Exercise brief >>
Which of the lines below contain the string "slab"? Copy each one.

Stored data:
>>>
First-principles data

Within optB88-vdW, a neutral Sn monovacancy in SnZnCa2 (#123) (32 atoms per supercell, pure elements as reference) (remark: doubtful: it includes the strain energy of another functional's geometry) is found to have a ΔE_f of 1.6 eV.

Calculated properties

At the rVV10 level, Sr₅BaS₃I₆ (space group #8) shows a directional harmonic mean hole mass ⟨1/mh*⟩⁻¹ of 0.675 m0 and a mixing energy relative to Sr₂SI₂ and Ba₂SI₂ in the R3̄m structure of 3.548 meV atom⁻¹.
According to LAK, Mg2AgGaS4 (space group I-42m) has a directional harmonic mean hole mass ⟨1/mh*⟩⁻¹ of 2.142 m0.
At the HSE06 level, B substituting for C (next to 3 Mo and 3 Ta) in Ta2Mo5C3N4 (space group P-6m2) (11.1% B) shows a DOS within ~0.4 eV of EF of 0.336 states/eV per atom.
At the HSE06 level, the (110) surface of SrScAgSSe2 (space group Cmcm) (11.5 Å film) shows a surface formation energy of 0.54 J/m2.
At the SOGGA level, Ir substituting for W in WB (space group C2/c) (1 in 14) shows a DOS within ~0.4 eV of EF of 0.390 states/eV per atom.
At the GFN1-xTB (tight binding) level, a B_C center (site 1 of 4) in Si₂C (space group #8) (1/12 substitution) shows a DOS within ~0.4 eV of EF of 0.112 states/eV per atom.
According to rev-vdW-DF2, the (112̄0) face of Hf₂CSb (space group #194) (thickness t = 6.8 Å) has a work function Φ of 4.07 eV.
According to PET-OMat-S (machine-learned potential), the (001) face of orthorhombic FeYO₃ (space group #62) (thickness t = 10.3 Å) has a surface formation energy of 1.22 J/m2.
According to LDA, K substituting for Sr in CsSrF3 (space group Pm-3m) (1 in 8) (remark: doubtful: it includes the strain energy of another functional's geometry) has a substitutional energy of 7.06 eV.
At the PBEsol level, the (010) face of GaAu₂Mg₃Ca₂ (space group #8) (thickness t = 8.7 Å) shows a work function Φ of 3.40 eV.
At the LDA level, a V_Cl⁰ center (site 1 of 2) in IrLiNa₂Cl₆ (space group #146) (supercell of 40 atoms) shows a net spin magnetization integrated over the cell of 1 μB and a maximum local spin moment of 0.705 μB.
At the PBEsol level, Pt3Cu4 (space group R3) shows a DOS within ~0.4 eV of EF of 0.692 states/eV per atom.
At the GW (G0W0 from r²SCAN) level, a sheet of W₂S₃Te (space group #12) (1-layer) shows a theoretical minimum direct band gap of 2.529 eV.
According to PBEsol, ZnCuSrGe₂ (space group #129) (remark: doubtful) has a DOS within ~0.2 eV of EF of 0.294 states/eV per atom.
According to MACE-MPA-0 (machine-learned potential), Cu₂AgNi (space group #160) has a ΔEf of 0.15 eV per atom.
According to r2SCAN, a Tiᵢ⁰ center in VTi₂ZrS₈ (space group #2) (supercell of 36 atoms) has a maximum host-atom displacement of 2.567 Å.
At the PBEsol level, CrSc₂F₈ (space group #12) shows a frequency of the lowest Γ-point optical mode (negative values denote imaginary frequencies) of 89.49 cm^-1.
According to r2SCAN, the (110) face of FeTaZr₂ (space group #99) (thickness t = 8.8 Å) has a nearest-neighbor distance averaged over all atoms of 2.668 Å, a z_max − z_min of the slab's atomic positions of 6.709 Å and a shortest interatomic contact of 2.450 Å.
According to HSE06, an As_Sb center (site 2 of 3) in Y₆Sb₅Se (space group #12) (1/15 substitution) has a DOS within ~0.4 eV of EF of 0.183 states/eV per atom.
According to rSCAN, Ta3W4N7 (space group P-6m2) has a DOS within ~0.4 eV of EF of 0.409 states/eV per atom.
At the PBEsol level, a V_Ca⁰ center in Ga₄CoCa (space group #11) (supercell of 24 atoms) shows a DOS within ~0.4 eV of EF of 0.574 states/eV per atom.
According to vdW-DF-cx, InRhBr6 (space group C2) (remark: doubtful) has an average electron effective mass of 1.87 m0.
At the HSE06 level, a Ta_Hf center in β-Mo₂HfO₈ (1/4 substitution) shows a theoretical widest gap in the density of states around EF of 3.447 eV, a theoretical E_gap (HOMO-LUMO) of 0.049 eV, a net spin magnetization integrated over the cell of 1 μB and a maximum local spin moment of 0.389 μB.
At the HSE12s level, a sheet of MoTaSe₄ (space group #6) (layer count 2) shows a theoretical band-gap energy of 0.00 eV.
Simulation summary

When CaNi3SiGe3O12 (R-3) is calculated with PET-OMat-S (machine-learned potential), the lowest Γ-point phonon frequency excluding acoustic modes (imaginary reported as negative) is 118.3 cm-1.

Calculated properties

r²SCAN+U predicts that Sr3Ti4O11 in Cccm has a volume of 11.9 Å³/atom.
DFT-HSE06 predicts that Cu3Sc2AlO6 in P-3m1 has a calculated least direct gap of 3.64 eV.
DFT-r2SCAN gives ordered Ba0.5Sr0.5O in R-3m a bulk modulus of 83 GPa.
DFT-r2SCAN predicts that WFe6Ga2 in P-31m has a net moment of 1.53 μB/atom.
r²SCAN+U predicts that WO3 in P6/m has a net moment of 0.00 μB/atom.
the study of adsorption in HSE06 (starting from r²SCAN's structures) gives the Ba2VS4 (001) surface in Pnma (slab: large) an adsorption energy of H by HSE06 of -0.13 eV.
DFT-r2SCAN predicts that Sr16CuHf15O45F3 in R3 has a density of 7.42 g/cm³, an energy above competing phases of 42 meV/atom and a cohesive energy of 6.82 eV/atom.
DFT-HSE06 gives YHfNbO6 in P2/c a calculated least direct gap of 5.35 eV and a calculated band gap with spin-orbit coupling of 5.17 eV.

First-principles data

rhombohedral Y2DySi6 (R-3m) by PET-OMat-S (machine-learned potential) (remark: without LO-TO splitting) → top optical phonon 398 cm⁻¹
tetragonal Bi3S3O2 (I4/mmm), ε = +3% along [100], all other strain components zero by r²SCAN+D3(BJ) (remark: without LO-TO splitting) → top optical phonon 520 cm⁻¹
rhombohedral HfMgF6 (R-3) by PBEsol (remark: without LO-TO splitting) → top optical phonon 655 cm⁻¹
tetragonal PbZrO4 (I41md) by HSE06 (remark: without LO-TO splitting) → top optical phonon 743 cm⁻¹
According to r2SCAN+D4, BOCl in Pca21 has a net spin moment of 0.00 Bohr magnetons per atom.
According to r2SCAN+rVV10, Ge2As2S in Cc has a net spin moment of 0.00 Bohr magnetons per atom.
According to r2SCAN, hexagonal YPt2Sn in P63/mmc, No. 194 has a net spin moment of 0.00 Bohr magnetons per atom.
According to r2SCAN, trigonal CaNdNi2 in P3m1, No. 156 (remark: 4f moments left out) has a net spin moment of 0.00 Bohr magnetons per atom.
According to r2SCAN, tetragonal Na3MgH5 in P4/mbm, No. 127 has a net spin moment of 0.00 Bohr magnetons per atom.
At the r2SCAN level, tetragonal NpOBr in P4/nmm, No. 129 shows a net spin moment of 0.00 Bohr magnetons per atom.
According to HSE06+D3, rhombohedral SrCdI3 in R-3, No. 148 has a net spin moment of 0.00 Bohr magnetons per atom.
At the r2SCAN level, rhombohedral Ni3RhAs3Te2 in R3m, No. 160 shows a net spin moment of 0.00 Bohr magnetons per atom.
At the r2SCAN level, hexagonal NaCaHoH6 in P-6, No. 174 (remark: 4f moments left out) shows a net spin moment of 0.00 Bohr magnetons per atom.
At the r2SCAN level, tetragonal RbTaO3 in P4mm, No. 99 shows a net spin moment of 0.00 Bohr magnetons per atom.
At the PBE level, hexagonal BaHfSe3 in P63/mmc, No. 194 shows a net spin moment of 0.00 Bohr magnetons per atom.
According to r2SCAN, YNb2N4 in C2/m has a net spin moment of 0.00 Bohr magnetons per atom.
Task: estimate the hybrid DFT (HSE06) result for Ac3Mg2TcO9 [P-3m1].
Answer: calculated smallest valence-to-conduction band separation at the same k-point 1.46 eV

Q: What does hybrid DFT (HSE06) give for Rb3PrTb2Te6 [C2/m] (remark: 4f levels left out)?
A: The calculated smallest valence-to-conduction band separation at the same k-point is 2.53 eV, the calculated fundamental gap including spin–orbit effects is 1.62 eV and the calculated minimum direct band gap with spin-orbit coupling is 2.41 eV.

Q: What does r2SCAN+rVV10 give for C10H18CoN2O8 [P21/c]?
A: The calculated smallest valence-to-conduction band separation at the same k-point is 1.80 eV.

Q: What does r2SCAN+U give for strontium tantalum molybdenum oxide (Sr2TaMoO6) [P21/c]?
A: The calculated smallest valence-to-conduction band separation at the same k-point is 2.57 eV and the calculated fundamental gap including spin–orbit effects is 2.14 eV.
Computed values

Formula & Method & Density of states within about 0.4 eV of the Fermi level [states/eV per atom] \\
\hline
A15 V₃Au & r2SCAN+SOC & 1.331 \\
First-principles data

YAuSb in P3m1 / r²SCAN+rVV10 / mean Bader basin volume (Y): 16.3 Å³ / mean Bader basin volume (Au): 27.7 Å³ / mean Bader basin volume (Sb): 29.1 Å³
CuC5N2H5I in P-1, triclinic / HSE06 / calculated least direct gap: 1.61 eV / calculated band gap with spin-orbit coupling: 1.50 eV / calculated least direct gap with spin-orbit coupling: 1.50 eV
Computed values

- cubic Cu6InO8 (Fm-3m): LDA (remark: doubtful: it includes the strain energy of another functional's geometry) formation energy -0.9 eV atom⁻¹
First-principles data

With r2SCAN, we obtain for ordered AlP0.5Sb0.5 (P3m1) (+3% [11-20] uniaxial strain) a lowest optical phonon at the zone centre (negative if imaginary) of 74.70 cm⁻¹, a mean lattice thermal conductivity at 300 K of 32.05 W/(m K), a lattice thermal conductivity across the c axis at 300 K of 36.85 W/(m K), a lattice thermal conductivity along the c axis at 300 K of 22.45 W/(m K) and a mean lattice thermal conductivity at 300 K with a single isotope of each element of 32.80 W/(m K). With PBEsol, we obtain for Al3As2Sb (P3m1) (at 4 GPa) (remark: without LO-TO splitting) a top optical phonon of 397 cm⁻¹. Calculations on LaAg2Al2 intermetallic (I4/mmm) (ε_biax = +0.75% in the (110) plane) with LDA yield a density of states within about 0.2 eV of the Fermi level of 0.653 states/eV per atom, an energy relative to the unstrained cell of 0.811 meV/atom and a mean in-plane stress, positive in tension of 0.848 GPa. Calculations on TiPd2 intermetallic (I4/mmm) (+1% [100] uniaxial strain) with vdW-DF2 yield a density of states within about 0.2 eV of the Fermi level of 0.723 states/eV per atom, a mean Fermi velocity of 2.888 10⁵ m/s and a uniaxial stress, positive in tension of -0.791 GPa. With LDA, we obtain for ZrMoS4 (zirconium molybdenum sulfide) (R3m) a computed band gap of 0.0 eV. Calculations on Ga3AlAsSb3 (P3m1) (-2% uniaxial strain along [11-20]) with r2SCAN yield a mean transverse strain of 0.437 %. Calculations on IST (In3SbTe2) (I4/mmm) with r2SCAN (remark: without LO-TO splitting) yield a top optical phonon of 125 cm⁻¹. Calculations on Ba2IrCu intermetallic (R3m) with optB88-vdW yield a lowest optical phonon at the zone centre (negative if imaginary) of 60.55 cm⁻¹. Calculations on WNb2Al9 (Fmmm) with PBEsol yield a volume of 15 Å³ per atom. Calculations on Y3ScC2 (R-3m) with PBEsol yield an energy of formation of -0.4 eV per atom. Calculations on hcp nickel with EAM (force field) yield a lowest optical phonon at the zone centre (negative if imaginary) of 137.5 cm⁻¹. With r2SCAN, we obtain for HfZnIn2 intermetallic (P4/mmm) an energy of formation of -0.2 eV per atom. Calculations on ordered Sn0.125Ge0.125Si0.75 (R3) with PBEsol yield an energy of formation of 0.2 eV per atom. With TPSS, we obtain for Sr2TaNbO7 (strontium tantalum niobium oxide) (Cm) (remark: doubtful: it includes the strain energy of another functional's geometry) an energy of formation of -3.0 eV per atom. With r2SCAN+D3(BJ), we obtain for InBiSb2Se2Te4 (Pm) (remark: doubtful: the gap is so narrow that the bands may be inverted) a hole mass (harmonic mean over directions) of 0.267 m_e. Calculations on MnNi3Ga2 intermetallic (P-3m1) with HSE06 (remark: doubtful) yield an energy of formation of -0.4 eV per atom. Calculations on RhAg2Ga intermetallic (P4/mmm) with HSE06 yield a density of states within about 0.2 eV of the Fermi level of 0.176 states/eV per atom and a mean Fermi velocity of 8.008 10⁵ m/s. With HISS, we obtain for BaMgAg intermetallic (P4/nmm) an elastic constant C33 of 23.94 GPa, an elastic constant C44 of 10.80 GPa, a Poisson's ratio (Hill average) of 0.314, a longitudinal speed of sound in a polycrystal of 2.723 km/s, a transverse speed of sound in a polycrystal of 1.420 km/s and an elastic Debye temperature of 147.2 K. Calculations on ordered LiSe0.75S0.25 (P3m1) with HLE16 yield a mean electron mass of 0.46 electron masses. Calculations on BeCd4Se5 (R3m) with PBEsol yield an energy of formation of -0.5 eV per atom. With r2SCAN+SOC, we obtain for B2 cobalt monosilicide (ε_biax = -2.25% in the (001) plane) a net moment of 0.4 μB per atom. Calculations on ZrSnSe2Te2 (C2/m) with optB88-vdW yield an energy of formation of -0.7 eV per atom. With WC, we obtain for ordered Ba0.5Ca0.5N2 (C2) (ε_biax = -3% in the (001) plane) a volume of 15 Å³ per atom. Calculations on GeNbSi2C3Sn (Cm) with r2SCAN (remark: without LO-TO splitting) yield a top optical phonon of 756 cm⁻¹.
<<<
Response >>
According to r2SCAN, the (110) face of FeTaZr₂ (space group #99) (thickness t = 8.8 Å) has a nearest-neighbor distance averaged over all atoms of 2.668 Å, a z_max − z_min of the slab's atomic positions of 6.709 Å and a shortest interatomic contact of 2.450 Å.
the study of adsorption in HSE06 (starting from r²SCAN's structures) gives the Ba2VS4 (001) surface in Pnma (slab: large) an adsorption energy of H by HSE06 of -0.13 eV.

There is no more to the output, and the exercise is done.